**PROMPT:** Both the line with "O -12.946 -1.512 -13.383" and the line with "O -11.947 -12.082 -9.008" in the records below must appear in the output, along with every line between them, exactly and with nothing added.

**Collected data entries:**
####
Relaxed structures from a DFT study of Mg on Ga's site next to interstitial H in Ga2O3 (C2/m)

They can include metastable forms and reference structures, such as a clean host or a free molecule. Learned potentials proposed many of the starting structures, and made any amorphous part.

A periodic cell (Ga67HMgO102, charge +1, net moment 1 μB), relaxed in HSEsol:
171
Lattice="-3.3306 -4.5281 -11.1936 -1.3762 -12.0749 5.5968 -10.7897 6.0374 -5.5968" pbc="T T T"
Ga -13.423 1.5 -15.139
O -12.952 -4.536 -13.381
O -12.946 -1.512 -13.383
O -12.949 1.513 -13.383
Ga -10.108 -3.022 -12.836
Ga -10.091 0.003 -12.85
O -9.126 -4.539 -12.547
O -9.119 -1.514 -12.543
Ga -13.317 -6.039 -12.233
Ga -13.293 -3.021 -12.238
Ga -13.271 0.001 -12.233
O -11.413 0.006 -11.551
O -11.444 -6.049 -11.547
O -5.358 -4.544 -11.52
O -11.44 -3.019 -11.548
O -7.397 -6.052 -10.861
O -13.503 -7.561 -10.842
O -13.489 -4.535 -10.844
O -7.399 -3.047 -10.815
O -13.466 -1.506 -10.842
Ga -11.627 -10.58 -10.169
Ga -11.66 -7.557 -10.159
Ga -5.503 -6.064 -10.168
Ga -11.643 -4.519 -10.158
Ga -11.606 -1.508 -10.15
Ga -11.593 1.513 -10.152
Ga -5.541 -3.046 -10.133
O -9.747 -7.565 -9.828
O -3.626 -6.047 -9.814
O -9.749 -4.503 -9.85
O -9.714 -1.512 -9.82
O -9.7 1.507 -9.844
Ga -8.769 -9.079 -9.717
Ga -8.82 -6.03 -9.71
Ga -8.734 -3.016 -9.524
Ga -8.739 -0.004 -9.521
O -11.947 -12.082 -9.008
O -11.969 -9.075 -9.021
O -5.893 -7.555 -8.977
O -11.968 -6.035 -9.022
O -11.967 -3.014 -9.003
O -5.871 -1.536 -8.988
O -11.943 0.004 -9.004
O -11.929 3.026 -9.007
O -5.918 -4.597 -8.942
H -7.255 -5.592 -8.171
O -8.3 -9.107 -7.879
O -8.156 -5.908 -7.942
O -8.271 -12.087 -7.757
O -8.279 -3.008 -7.762
O -8.253 0.008 -7.773
Ga -11.492 -9.039 -7.262
Ga -11.504 -6.053 -7.26
Ga -5.42 -13.589 -7.238
Ga -5.387 -10.574 -7.245
Ga -5.348 -7.552 -7.219
Ga -5.325 -4.509 -7.198
Ga -11.495 -3.022 -7.245
Ga -5.401 -1.5 -7.23
Ga -11.488 -0.003 -7.241
Ga -11.474 3.016 -7.246
O -10.491 -7.545 -7.052
O -4.42 -12.085 -6.965
O -10.472 -10.545 -6.994
O -4.391 -9.074 -6.968
O -4.374 -6.035 -6.952
O -10.499 -4.541 -6.991
O -4.384 -2.992 -6.951
O -10.499 1.504 -6.952
O -10.502 4.529 -6.952
O -10.507 -1.513 -6.949
Ga -8.603 -13.614 -6.625
Ga -2.488 -3.01 -6.634
Ga -8.609 -1.485 -6.623
Ga -8.601 1.519 -6.628
Ga -8.624 -10.649 -6.521
Mg -8.607 -7.51 -6.535
Ga -8.651 -4.445 -6.539
O -6.735 -10.56 -5.977
O -12.795 -9.053 -5.951
O -6.681 -7.543 -5.95
O -6.721 -4.519 -5.976
O -6.725 1.511 -5.95
O -6.74 -13.597 -5.935
O -12.808 -6.033 -5.95
O -6.729 -1.51 -5.944
O -8.771 -12.11 -5.206
O -8.757 -9.13 -5.239
O -8.76 -5.94 -5.248
O -2.667 -4.522 -5.246
O -8.778 -2.984 -5.216
O -2.667 -1.505 -5.245
O -8.768 0.007 -5.236
O -8.765 3.017 -5.243
Ga -6.888 -9.051 -4.572
Ga -12.957 -7.539 -4.558
Ga -6.881 -6.035 -4.577
Ga -6.879 -3.006 -4.553
Ga -6.889 0.006 -4.556
Ga -6.888 3.015 -4.561
Ga -6.89 -12.099 -4.532
O -11.048 -7.539 -4.269
O -5.028 -15.119 -4.208
O -5.003 -12.087 -4.238
O -4.994 -9.06 -4.237
O -4.988 -6.035 -4.234
O -11.088 -4.511 -4.242
O -4.985 -3.019 -4.237
O -11.104 -1.489 -4.22
O -4.994 -0.004 -4.231
O -11.085 1.514 -4.222
Ga -10.084 -9.061 -3.955
Ga -4.008 -7.551 -3.957
Ga -10.089 -6.014 -3.958
Ga -3.997 -4.53 -3.96
Ga -3.998 -1.508 -3.963
Ga -4.035 -13.603 -3.943
Ga -4.021 -10.574 -3.944
Ga -10.122 -2.998 -3.932
Ga -10.093 0.006 -3.945
Ga -10.081 3.016 -3.946
O -7.219 -10.573 -3.415
O -7.255 -7.539 -3.422
O -7.223 -4.519 -3.425
O -7.239 -1.506 -3.412
O -7.234 1.509 -3.405
O -3.534 -13.581 -2.194
O -3.552 -10.568 -2.186
O -9.639 -9.056 -2.191
O -3.549 -7.552 -2.192
O -9.64 -6.032 -2.195
O -3.532 -4.531 -2.201
O -9.636 -3.019 -2.183
O -3.533 -1.51 -2.2
O -3.544 1.494 -2.181
Ga -6.782 -7.538 -1.659
Ga -6.79 -4.524 -1.664
Ga -6.794 -1.512 -1.656
Ga -6.773 -10.559 -1.649
O -5.788 -12.071 -1.361
O -5.795 -9.046 -1.364
O -5.794 -6.027 -1.361
O -11.89 -4.529 -1.353
O -5.795 -3.018 -1.348
Ga -3.89 -6.047 -1.064
Ga -3.883 -3.021 -1.08
Ga -3.892 -12.076 -1.037
Ga -3.901 -9.059 -1.038
Ga -9.98 -7.547 -1.05
Ga -9.992 -4.532 -1.044
Ga -3.897 -0.012 -1.047
O -2.028 -9.053 -0.352
O -8.111 -7.547 -0.363
O -8.112 -4.532 -0.362
O -2.028 -6.033 -0.348
O -2.019 -3.02 -0.349
O -10.158 -6.044 0.346
O -4.05 -4.519 0.318
O -4.061 -10.565 0.358
O -4.068 -7.538 0.36
Ga -2.194 -10.56 1.042
Ga -2.205 -7.541 1.04
Ga -2.179 -4.527 1.037
O -6.37 -9.061 1.373
O -6.394 -6.065 1.354
Ga -5.386 -10.571 1.65
Ga -5.381 -7.56 1.669
O -2.524 -12.073 2.192
O -2.55 -9.048 2.193
O -2.582 -6.013 2.199
Ga -2.077 -12.078 3.958

A periodic cell (Ga67HMgO102), relaxed in HSEsol:
171
Lattice="-3.3306 -4.5281 -11.1936 -1.3762 -12.0749 5.5968 -10.7897 6.0374 -5.5968" pbc="T T T"
Ga -13.407 1.506 -15.139
O -12.958 -4.536 -13.384
O -12.953 -1.514 -13.383
O -12.954 1.512 -13.377
Ga -10.113 -3.022 -12.839
Ga -10.098 0.004 -12.845
O -9.13 -4.537 -12.551
O -9.126 -1.516 -12.548
Ga -13.321 -6.041 -12.231
Ga -13.309 -3.022 -12.238
Ga -13.283 -0.004 -12.229
O -11.444 -6.046 -11.552
O -11.447 -3.02 -11.552
O -5.352 -4.538 -11.522
O -11.427 -0.003 -11.548
O -7.396 -6.041 -10.859
O -13.493 -7.559 -10.84
O -13.494 -4.533 -10.843
O -7.399 -3.045 -10.815
O -13.475 -1.511 -10.84
Ga -11.6 -10.573 -10.163
Ga -11.636 -7.563 -10.154
Ga -5.49 -6.056 -10.171
Ga -11.645 -4.52 -10.162
Ga -11.608 -1.506 -10.154
Ga -11.592 1.514 -10.155
Ga -5.536 -3.035 -10.14
O -9.751 -4.505 -9.857
O -9.732 -7.582 -9.831
O -3.611 -6.036 -9.822
O -9.713 -1.509 -9.825
O -9.708 1.506 -9.824
Ga -8.828 -6.042 -9.715
Ga -8.707 -9.084 -9.531
Ga -8.736 -3.017 -9.529
Ga -8.719 0 -9.549
O -11.95 -12.081 -9.007
O -11.969 -9.074 -9.015
O -5.853 -7.533 -8.99
O -11.969 -6.032 -9.025
O -11.965 -3.012 -9.006
O -5.868 -1.525 -8.997
O -11.954 0.004 -9.007
O -11.939 3.025 -9.006
O -5.909 -4.587 -8.944
H -7.25 -5.557 -8.203
O -8.141 -5.892 -7.956
O -8.257 -12.093 -7.78
O -8.196 -9.121 -7.818
O -8.282 -3.012 -7.767
O -8.256 0.006 -7.786
Ga -11.465 -9.038 -7.257
Ga -11.513 -6.046 -7.258
Ga -5.412 -13.589 -7.239
Ga -5.411 -10.572 -7.247
Ga -5.375 -7.557 -7.22
Ga -5.319 -4.509 -7.198
Ga -11.491 -3.019 -7.25
Ga -5.4 -1.498 -7.24
Ga -11.492 0 -7.247
Ga -11.478 3.016 -7.247
O -4.421 -12.083 -6.963
O -10.497 -10.562 -6.965
O -4.404 -9.074 -6.969
O -10.513 -7.522 -7.025
O -4.381 -6.041 -6.953
O -10.5 -4.537 -6.995
O -4.381 -2.988 -6.954
O -10.505 -1.509 -6.959
O -10.502 1.505 -6.956
O -10.501 4.527 -6.951
Ga -8.606 -13.584 -6.624
Ga -8.591 -10.551 -6.646
Mg -8.589 -7.582 -6.607
Ga -2.483 -3.009 -6.631
Ga -8.607 -1.487 -6.633
Ga -8.603 1.514 -6.636
Ga -8.647 -4.463 -6.546
O -12.795 -9.053 -5.951
O -6.716 -4.512 -5.976
O -6.728 -1.509 -5.952
O -6.734 -13.606 -5.941
O -6.715 -10.589 -5.943
O -6.668 -7.523 -5.921
O -12.817 -6.025 -5.944
O -6.727 1.507 -5.95
O -8.755 -5.955 -5.266
O -8.767 -12.099 -5.238
O -8.748 -9.125 -5.213
O -2.672 -4.52 -5.242
O -8.772 -2.993 -5.223
O -2.669 -1.503 -5.24
O -8.769 0.004 -5.243
O -8.766 3.015 -5.242
Ga -6.9 -12.078 -4.557
Ga -6.901 -9.051 -4.567
Ga -12.956 -7.543 -4.558
Ga -6.884 -6.044 -4.58
Ga -6.877 -3.014 -4.556
Ga -6.89 0.005 -4.562
Ga -6.894 3.017 -4.56
O -5.018 -15.115 -4.207
O -5.004 -12.089 -4.228
O -5 -9.057 -4.225
O -11.056 -7.546 -4.249
O -4.985 -6.027 -4.227
O -11.079 -4.524 -4.246
O -4.982 -3.016 -4.238
O -11.084 -1.505 -4.238
O -4.994 -0.002 -4.227
O -11.083 1.513 -4.234
Ga -10.078 -9.067 -3.956
Ga -10.075 -6.03 -3.973
Ga -3.997 -1.506 -3.953
Ga -4.026 -13.598 -3.943
Ga -4.03 -10.572 -3.944
Ga -4.015 -7.547 -3.949
Ga -3.995 -4.526 -3.946
Ga -10.11 -3.013 -3.936
Ga -10.099 0.003 -3.949
Ga -10.088 3.015 -3.948
O -7.222 -10.574 -3.401
O -7.257 -7.537 -3.41
O -7.219 -4.522 -3.419
O -7.241 -1.507 -3.42
O -7.239 1.506 -3.408
O -3.534 -13.577 -2.189
O -3.554 -10.565 -2.184
O -9.64 -9.058 -2.186
O -3.55 -7.545 -2.186
O -9.64 -6.036 -2.201
O -3.538 -4.525 -2.185
O -9.635 -3.021 -2.184
O -3.538 -1.509 -2.19
O -3.551 1.503 -2.176
Ga -6.779 -7.54 -1.654
Ga -6.777 -4.525 -1.652
Ga -6.797 -1.51 -1.662
Ga -6.772 -10.559 -1.644
O -5.788 -12.071 -1.352
O -5.793 -9.047 -1.356
O -5.789 -6.032 -1.367
O -11.882 -4.53 -1.352
O -5.795 -3.009 -1.359
Ga -3.895 -12.072 -1.031
Ga -3.898 -9.053 -1.037
Ga -9.976 -7.547 -1.049
Ga -3.896 -6.037 -1.036
Ga -9.982 -4.536 -1.045
Ga -3.892 -3.023 -1.049
Ga -3.899 -0.004 -1.044
O -2.023 -9.057 -0.356
O -8.109 -7.549 -0.361
O -2.026 -6.035 -0.355
O -8.113 -4.531 -0.366
O -2.018 -3.014 -0.351
O -10.145 -6.042 0.345
O -4.063 -10.561 0.363
O -4.061 -7.547 0.359
O -4.06 -4.519 0.35
Ga -2.189 -10.566 1.041
Ga -2.19 -7.548 1.036
Ga -2.194 -4.529 1.049
O -6.38 -6.051 1.342
O -6.377 -9.061 1.368
Ga -5.389 -10.565 1.656
Ga -5.39 -7.551 1.655
O -2.526 -12.076 2.195
O -2.531 -9.058 2.19
O -2.522 -6.043 2.182
Ga -2.071 -12.077 3.958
####
**RESULT OF THE EXERCISE:**
O -12.946 -1.512 -13.383
O -12.949 1.513 -13.383
Ga -10.108 -3.022 -12.836
Ga -10.091 0.003 -12.85
O -9.126 -4.539 -12.547
O -9.119 -1.514 -12.543
Ga -13.317 -6.039 -12.233
Ga -13.293 -3.021 -12.238
Ga -13.271 0.001 -12.233
O -11.413 0.006 -11.551
O -11.444 -6.049 -11.547
O -5.358 -4.544 -11.52
O -11.44 -3.019 -11.548
O -7.397 -6.052 -10.861
O -13.503 -7.561 -10.842
O -13.489 -4.535 -10.844
O -7.399 -3.047 -10.815
O -13.466 -1.506 -10.842
Ga -11.627 -10.58 -10.169
Ga -11.66 -7.557 -10.159
Ga -5.503 -6.064 -10.168
Ga -11.643 -4.519 -10.158
Ga -11.606 -1.508 -10.15
Ga -11.593 1.513 -10.152
Ga -5.541 -3.046 -10.133
O -9.747 -7.565 -9.828
O -3.626 -6.047 -9.814
O -9.749 -4.503 -9.85
O -9.714 -1.512 -9.82
O -9.7 1.507 -9.844
Ga -8.769 -9.079 -9.717
Ga -8.82 -6.03 -9.71
Ga -8.734 -3.016 -9.524
Ga -8.739 -0.004 -9.521
O -11.947 -12.082 -9.008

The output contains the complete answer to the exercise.